**What the task asks**.
Where does "intermetallic" appear in the data? Return each line that holds it.

**Source data**.
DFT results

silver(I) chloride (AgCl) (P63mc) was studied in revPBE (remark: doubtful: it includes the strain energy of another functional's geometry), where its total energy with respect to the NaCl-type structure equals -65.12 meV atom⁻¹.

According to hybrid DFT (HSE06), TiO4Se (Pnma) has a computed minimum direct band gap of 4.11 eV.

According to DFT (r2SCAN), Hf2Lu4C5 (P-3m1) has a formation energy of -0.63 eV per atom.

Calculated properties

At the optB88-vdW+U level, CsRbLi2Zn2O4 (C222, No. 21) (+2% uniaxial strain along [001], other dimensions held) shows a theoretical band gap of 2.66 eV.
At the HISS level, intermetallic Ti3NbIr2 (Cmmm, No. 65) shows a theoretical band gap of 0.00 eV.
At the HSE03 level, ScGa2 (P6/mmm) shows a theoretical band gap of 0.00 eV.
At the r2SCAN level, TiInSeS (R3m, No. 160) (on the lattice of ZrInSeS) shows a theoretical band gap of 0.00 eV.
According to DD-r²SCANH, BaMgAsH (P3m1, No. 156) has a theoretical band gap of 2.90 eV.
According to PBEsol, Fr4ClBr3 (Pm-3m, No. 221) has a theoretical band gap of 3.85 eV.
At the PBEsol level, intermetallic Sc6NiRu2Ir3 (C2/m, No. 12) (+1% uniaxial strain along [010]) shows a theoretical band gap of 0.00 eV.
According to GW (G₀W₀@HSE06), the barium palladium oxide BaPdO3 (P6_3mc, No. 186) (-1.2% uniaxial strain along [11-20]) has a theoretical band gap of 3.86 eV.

**Result below**.
At the HISS level, intermetallic Ti3NbIr2 (Cmmm, No. 65) shows a theoretical band gap of 0.00 eV.
At the PBEsol level, intermetallic Sc6NiRu2Ir3 (C2/m, No. 12) (+1% uniaxial strain along [010]) shows a theoretical band gap of 0.00 eV.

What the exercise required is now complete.